### Task
Copy each line below that has "next".

------ Records

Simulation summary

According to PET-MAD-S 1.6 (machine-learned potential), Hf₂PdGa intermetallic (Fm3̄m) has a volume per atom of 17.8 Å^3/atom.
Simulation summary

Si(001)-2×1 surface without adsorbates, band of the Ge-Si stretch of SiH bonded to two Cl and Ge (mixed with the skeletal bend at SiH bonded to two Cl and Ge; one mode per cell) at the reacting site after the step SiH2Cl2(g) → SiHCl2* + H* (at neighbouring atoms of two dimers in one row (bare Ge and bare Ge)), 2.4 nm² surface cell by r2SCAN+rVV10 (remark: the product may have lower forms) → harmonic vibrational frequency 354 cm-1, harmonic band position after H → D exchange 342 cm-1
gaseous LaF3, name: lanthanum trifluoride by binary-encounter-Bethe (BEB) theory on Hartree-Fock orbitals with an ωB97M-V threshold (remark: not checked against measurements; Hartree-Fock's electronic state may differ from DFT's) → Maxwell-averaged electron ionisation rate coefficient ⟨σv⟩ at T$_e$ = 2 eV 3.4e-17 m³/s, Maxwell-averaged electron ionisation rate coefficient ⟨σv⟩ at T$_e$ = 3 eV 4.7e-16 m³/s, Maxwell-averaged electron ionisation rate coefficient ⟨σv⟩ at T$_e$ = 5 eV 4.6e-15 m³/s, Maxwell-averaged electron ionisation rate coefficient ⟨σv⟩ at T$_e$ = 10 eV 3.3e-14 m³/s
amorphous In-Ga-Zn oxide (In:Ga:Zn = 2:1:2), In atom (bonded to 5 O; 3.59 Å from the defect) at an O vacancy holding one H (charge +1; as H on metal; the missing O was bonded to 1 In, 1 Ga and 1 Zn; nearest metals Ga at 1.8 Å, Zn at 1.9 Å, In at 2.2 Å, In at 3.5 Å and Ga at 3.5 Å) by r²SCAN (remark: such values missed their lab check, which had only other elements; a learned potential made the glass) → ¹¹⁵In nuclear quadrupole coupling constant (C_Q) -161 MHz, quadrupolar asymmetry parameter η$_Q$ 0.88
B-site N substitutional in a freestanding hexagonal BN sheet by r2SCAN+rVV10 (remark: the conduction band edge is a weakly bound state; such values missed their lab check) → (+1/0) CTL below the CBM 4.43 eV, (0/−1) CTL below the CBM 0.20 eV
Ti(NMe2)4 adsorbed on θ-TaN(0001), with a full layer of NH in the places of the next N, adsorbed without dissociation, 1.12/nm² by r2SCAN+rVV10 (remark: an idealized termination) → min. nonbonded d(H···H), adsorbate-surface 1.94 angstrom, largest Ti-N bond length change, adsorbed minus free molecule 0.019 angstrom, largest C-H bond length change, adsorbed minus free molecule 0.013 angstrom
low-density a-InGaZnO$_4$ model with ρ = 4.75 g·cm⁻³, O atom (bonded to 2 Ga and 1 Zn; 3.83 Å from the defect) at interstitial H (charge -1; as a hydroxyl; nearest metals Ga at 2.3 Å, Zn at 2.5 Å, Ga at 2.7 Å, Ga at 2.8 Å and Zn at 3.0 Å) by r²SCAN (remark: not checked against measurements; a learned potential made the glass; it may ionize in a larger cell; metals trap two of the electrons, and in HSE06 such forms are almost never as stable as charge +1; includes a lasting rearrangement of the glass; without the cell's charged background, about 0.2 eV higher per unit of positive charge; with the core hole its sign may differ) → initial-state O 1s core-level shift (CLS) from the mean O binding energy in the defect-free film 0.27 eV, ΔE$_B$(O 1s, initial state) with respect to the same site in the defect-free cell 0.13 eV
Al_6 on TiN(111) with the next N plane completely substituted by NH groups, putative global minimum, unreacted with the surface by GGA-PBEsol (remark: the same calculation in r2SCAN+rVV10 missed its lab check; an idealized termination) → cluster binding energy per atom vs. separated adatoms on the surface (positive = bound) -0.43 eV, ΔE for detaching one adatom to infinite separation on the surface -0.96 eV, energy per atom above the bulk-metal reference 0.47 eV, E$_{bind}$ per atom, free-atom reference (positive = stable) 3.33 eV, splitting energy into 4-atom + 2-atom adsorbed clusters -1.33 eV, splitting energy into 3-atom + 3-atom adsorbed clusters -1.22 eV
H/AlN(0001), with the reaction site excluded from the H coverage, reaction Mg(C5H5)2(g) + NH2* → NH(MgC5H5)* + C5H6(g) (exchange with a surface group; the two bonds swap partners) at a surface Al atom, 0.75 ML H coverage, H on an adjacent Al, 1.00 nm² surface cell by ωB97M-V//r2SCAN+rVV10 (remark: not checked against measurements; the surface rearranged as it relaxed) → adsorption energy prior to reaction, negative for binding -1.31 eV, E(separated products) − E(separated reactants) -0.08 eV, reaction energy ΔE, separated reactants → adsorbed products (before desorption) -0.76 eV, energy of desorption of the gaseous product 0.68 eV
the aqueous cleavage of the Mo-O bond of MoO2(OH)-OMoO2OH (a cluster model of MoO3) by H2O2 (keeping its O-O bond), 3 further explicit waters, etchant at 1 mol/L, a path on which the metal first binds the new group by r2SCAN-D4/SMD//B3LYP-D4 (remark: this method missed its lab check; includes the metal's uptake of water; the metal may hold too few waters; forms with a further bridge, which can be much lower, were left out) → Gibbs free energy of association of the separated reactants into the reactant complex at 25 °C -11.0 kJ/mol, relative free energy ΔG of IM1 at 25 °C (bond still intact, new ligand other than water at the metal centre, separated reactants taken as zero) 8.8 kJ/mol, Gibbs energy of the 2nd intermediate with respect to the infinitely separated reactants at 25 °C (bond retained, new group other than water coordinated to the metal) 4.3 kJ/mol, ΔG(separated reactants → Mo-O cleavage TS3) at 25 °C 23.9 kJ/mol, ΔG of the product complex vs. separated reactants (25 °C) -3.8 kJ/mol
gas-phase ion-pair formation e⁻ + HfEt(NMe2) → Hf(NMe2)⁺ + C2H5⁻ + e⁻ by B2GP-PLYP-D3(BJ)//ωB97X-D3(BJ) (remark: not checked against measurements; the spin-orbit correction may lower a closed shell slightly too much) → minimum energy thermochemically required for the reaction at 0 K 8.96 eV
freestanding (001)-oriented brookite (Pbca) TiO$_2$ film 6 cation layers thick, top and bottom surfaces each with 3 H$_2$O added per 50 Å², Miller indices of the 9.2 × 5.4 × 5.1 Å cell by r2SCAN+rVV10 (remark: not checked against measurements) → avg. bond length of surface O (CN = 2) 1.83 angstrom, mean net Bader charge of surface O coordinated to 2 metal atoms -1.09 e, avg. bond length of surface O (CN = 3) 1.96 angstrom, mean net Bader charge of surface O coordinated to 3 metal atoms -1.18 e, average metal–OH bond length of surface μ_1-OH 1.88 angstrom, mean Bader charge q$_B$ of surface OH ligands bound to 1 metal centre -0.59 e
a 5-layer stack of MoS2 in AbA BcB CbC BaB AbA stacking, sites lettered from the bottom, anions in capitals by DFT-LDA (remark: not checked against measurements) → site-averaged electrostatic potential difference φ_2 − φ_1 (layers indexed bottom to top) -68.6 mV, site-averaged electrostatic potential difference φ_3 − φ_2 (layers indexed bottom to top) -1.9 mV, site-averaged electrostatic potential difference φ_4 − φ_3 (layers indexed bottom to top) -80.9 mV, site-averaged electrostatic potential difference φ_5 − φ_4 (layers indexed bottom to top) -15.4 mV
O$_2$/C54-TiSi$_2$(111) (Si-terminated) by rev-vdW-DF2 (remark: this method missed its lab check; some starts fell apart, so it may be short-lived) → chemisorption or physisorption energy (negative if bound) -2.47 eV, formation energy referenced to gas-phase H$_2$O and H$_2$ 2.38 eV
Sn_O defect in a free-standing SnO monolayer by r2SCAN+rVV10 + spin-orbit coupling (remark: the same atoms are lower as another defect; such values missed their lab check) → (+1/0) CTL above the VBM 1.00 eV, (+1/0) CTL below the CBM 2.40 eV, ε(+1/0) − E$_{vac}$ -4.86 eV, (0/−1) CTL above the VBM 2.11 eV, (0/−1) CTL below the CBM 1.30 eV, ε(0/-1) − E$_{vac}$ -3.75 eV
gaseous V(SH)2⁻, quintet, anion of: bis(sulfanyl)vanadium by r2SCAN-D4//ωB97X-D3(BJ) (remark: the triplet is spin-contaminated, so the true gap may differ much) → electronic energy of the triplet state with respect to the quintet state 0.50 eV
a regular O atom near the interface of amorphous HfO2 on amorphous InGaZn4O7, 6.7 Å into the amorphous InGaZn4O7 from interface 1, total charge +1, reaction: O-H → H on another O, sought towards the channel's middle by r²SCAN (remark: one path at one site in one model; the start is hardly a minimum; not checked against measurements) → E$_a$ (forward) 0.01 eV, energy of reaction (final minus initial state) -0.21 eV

------------
------ Records

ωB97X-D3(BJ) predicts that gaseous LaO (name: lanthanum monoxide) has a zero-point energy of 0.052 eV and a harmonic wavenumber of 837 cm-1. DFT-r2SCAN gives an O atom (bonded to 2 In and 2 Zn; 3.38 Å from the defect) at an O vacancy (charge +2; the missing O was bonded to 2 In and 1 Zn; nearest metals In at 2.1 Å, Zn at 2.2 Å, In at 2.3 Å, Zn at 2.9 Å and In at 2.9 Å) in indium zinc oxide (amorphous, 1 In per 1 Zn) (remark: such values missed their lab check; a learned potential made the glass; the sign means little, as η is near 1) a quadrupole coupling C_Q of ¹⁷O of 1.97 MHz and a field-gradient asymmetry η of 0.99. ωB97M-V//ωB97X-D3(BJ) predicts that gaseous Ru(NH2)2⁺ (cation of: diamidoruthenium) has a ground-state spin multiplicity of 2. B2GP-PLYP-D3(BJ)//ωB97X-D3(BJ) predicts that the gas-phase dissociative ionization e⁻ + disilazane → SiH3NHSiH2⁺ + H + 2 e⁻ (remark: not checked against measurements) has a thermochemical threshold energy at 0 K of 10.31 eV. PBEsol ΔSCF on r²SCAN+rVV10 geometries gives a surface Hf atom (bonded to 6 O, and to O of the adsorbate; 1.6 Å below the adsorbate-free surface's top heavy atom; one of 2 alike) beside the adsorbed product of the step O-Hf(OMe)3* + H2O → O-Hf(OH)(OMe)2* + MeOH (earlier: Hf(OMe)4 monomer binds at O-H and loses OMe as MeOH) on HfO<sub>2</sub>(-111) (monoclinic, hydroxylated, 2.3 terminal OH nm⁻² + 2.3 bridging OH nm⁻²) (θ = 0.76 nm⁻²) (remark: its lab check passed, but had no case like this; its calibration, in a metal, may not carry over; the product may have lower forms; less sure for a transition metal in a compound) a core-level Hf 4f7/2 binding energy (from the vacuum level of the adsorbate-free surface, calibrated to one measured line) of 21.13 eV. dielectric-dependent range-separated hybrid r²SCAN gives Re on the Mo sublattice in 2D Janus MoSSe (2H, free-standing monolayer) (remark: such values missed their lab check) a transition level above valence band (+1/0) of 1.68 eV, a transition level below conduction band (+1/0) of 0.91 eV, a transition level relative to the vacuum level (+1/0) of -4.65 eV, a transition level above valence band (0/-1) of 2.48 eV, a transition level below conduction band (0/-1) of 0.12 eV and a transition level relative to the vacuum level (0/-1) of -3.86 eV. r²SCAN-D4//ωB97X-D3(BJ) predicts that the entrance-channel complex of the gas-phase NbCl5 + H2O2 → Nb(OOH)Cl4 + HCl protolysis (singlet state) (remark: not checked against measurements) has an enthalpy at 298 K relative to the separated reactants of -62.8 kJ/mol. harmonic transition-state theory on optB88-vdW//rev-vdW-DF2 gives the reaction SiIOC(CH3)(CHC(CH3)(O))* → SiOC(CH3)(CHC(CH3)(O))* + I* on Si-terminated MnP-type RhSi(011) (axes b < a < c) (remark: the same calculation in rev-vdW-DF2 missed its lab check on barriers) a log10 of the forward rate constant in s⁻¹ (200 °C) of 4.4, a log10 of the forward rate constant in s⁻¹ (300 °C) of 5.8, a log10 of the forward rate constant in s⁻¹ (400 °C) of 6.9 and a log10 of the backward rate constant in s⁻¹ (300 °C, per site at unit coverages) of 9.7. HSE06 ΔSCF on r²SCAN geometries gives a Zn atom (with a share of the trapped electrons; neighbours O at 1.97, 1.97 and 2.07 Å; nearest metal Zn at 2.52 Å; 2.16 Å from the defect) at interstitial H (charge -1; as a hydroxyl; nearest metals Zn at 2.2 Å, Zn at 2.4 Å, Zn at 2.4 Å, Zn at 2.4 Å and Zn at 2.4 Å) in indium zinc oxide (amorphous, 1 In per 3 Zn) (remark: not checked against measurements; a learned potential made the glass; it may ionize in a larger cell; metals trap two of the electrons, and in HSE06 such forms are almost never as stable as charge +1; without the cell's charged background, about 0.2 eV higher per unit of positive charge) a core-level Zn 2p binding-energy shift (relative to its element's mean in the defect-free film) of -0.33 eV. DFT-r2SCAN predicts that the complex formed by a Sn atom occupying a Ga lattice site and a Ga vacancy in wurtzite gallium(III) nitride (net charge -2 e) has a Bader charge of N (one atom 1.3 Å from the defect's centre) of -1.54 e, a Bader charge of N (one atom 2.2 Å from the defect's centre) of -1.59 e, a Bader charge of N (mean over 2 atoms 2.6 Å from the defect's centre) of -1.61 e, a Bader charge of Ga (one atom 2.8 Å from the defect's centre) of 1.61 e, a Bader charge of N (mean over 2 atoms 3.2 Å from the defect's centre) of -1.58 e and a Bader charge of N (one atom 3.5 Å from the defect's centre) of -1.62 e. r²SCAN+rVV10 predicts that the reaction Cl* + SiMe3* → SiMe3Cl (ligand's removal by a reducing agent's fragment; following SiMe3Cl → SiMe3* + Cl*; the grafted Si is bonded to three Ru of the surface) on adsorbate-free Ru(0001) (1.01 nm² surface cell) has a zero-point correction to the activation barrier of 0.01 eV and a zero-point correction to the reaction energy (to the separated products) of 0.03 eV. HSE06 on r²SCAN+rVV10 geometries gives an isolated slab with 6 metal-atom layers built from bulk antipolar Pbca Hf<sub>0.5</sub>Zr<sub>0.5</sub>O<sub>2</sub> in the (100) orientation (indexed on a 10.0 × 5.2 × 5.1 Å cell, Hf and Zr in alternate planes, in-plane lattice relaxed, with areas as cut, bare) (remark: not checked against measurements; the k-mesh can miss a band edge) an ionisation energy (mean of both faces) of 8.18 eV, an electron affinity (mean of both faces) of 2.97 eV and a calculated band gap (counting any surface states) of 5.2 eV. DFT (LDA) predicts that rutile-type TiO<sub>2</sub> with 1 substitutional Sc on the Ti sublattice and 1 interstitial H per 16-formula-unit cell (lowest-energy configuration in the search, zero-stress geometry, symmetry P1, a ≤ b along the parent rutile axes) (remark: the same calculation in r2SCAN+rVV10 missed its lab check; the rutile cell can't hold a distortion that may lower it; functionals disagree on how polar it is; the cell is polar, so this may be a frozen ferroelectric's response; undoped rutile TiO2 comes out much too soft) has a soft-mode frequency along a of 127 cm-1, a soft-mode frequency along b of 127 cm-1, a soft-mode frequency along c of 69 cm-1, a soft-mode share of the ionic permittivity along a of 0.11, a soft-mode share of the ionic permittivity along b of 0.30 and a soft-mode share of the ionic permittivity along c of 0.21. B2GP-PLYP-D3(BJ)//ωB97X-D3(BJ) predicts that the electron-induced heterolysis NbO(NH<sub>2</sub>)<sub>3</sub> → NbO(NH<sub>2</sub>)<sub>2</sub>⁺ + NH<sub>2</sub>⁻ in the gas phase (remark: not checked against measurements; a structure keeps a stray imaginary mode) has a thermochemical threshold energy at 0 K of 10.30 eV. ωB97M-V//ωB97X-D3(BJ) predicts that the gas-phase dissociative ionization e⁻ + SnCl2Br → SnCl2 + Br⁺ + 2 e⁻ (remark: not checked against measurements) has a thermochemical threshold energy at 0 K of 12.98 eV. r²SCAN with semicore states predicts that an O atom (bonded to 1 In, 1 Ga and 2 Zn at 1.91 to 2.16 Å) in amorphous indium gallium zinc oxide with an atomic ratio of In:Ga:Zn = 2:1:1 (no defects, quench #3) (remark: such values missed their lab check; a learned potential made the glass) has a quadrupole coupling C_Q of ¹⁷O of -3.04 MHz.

------------
------ Records

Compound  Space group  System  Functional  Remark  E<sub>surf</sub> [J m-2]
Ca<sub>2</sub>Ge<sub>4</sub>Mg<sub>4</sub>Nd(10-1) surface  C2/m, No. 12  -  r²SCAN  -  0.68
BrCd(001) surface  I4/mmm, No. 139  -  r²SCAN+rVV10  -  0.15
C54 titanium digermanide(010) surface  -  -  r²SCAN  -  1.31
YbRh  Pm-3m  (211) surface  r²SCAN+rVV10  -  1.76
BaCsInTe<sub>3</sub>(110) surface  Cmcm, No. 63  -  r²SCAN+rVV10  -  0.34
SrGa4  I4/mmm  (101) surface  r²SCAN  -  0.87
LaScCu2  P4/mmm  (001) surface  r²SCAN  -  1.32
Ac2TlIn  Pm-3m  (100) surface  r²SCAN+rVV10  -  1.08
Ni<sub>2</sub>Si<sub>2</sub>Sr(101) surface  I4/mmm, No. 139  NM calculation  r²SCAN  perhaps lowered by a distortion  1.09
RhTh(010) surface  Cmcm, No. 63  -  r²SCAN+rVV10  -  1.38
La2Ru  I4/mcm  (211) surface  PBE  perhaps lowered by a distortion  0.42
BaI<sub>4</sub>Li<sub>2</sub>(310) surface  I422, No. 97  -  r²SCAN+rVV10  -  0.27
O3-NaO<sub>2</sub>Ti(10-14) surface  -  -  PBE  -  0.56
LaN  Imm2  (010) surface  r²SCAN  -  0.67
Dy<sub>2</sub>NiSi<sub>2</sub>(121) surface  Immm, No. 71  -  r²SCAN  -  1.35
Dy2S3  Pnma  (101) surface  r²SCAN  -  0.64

------------

### Answer section
Ti(NMe2)4 adsorbed on θ-TaN(0001), with a full layer of NH in the places of the next N, adsorbed without dissociation, 1.12/nm² by r2SCAN+rVV10 (remark: an idealized termination) → min. nonbonded d(H···H), adsorbate-surface 1.94 angstrom, largest Ti-N bond length change, adsorbed minus free molecule 0.019 angstrom, largest C-H bond length change, adsorbed minus free molecule 0.013 angstrom
Al_6 on TiN(111) with the next N plane completely substituted by NH groups, putative global minimum, unreacted with the surface by GGA-PBEsol (remark: the same calculation in r2SCAN+rVV10 missed its lab check; an idealized termination) → cluster binding energy per atom vs. separated adatoms on the surface (positive = bound) -0.43 eV, ΔE for detaching one adatom to infinite separation on the surface -0.96 eV, energy per atom above the bulk-metal reference 0.47 eV, E$_{bind}$ per atom, free-atom reference (positive = stable) 3.33 eV, splitting energy into 4-atom + 2-atom adsorbed clusters -1.33 eV, splitting energy into 3-atom + 3-atom adsorbed clusters -1.22 eV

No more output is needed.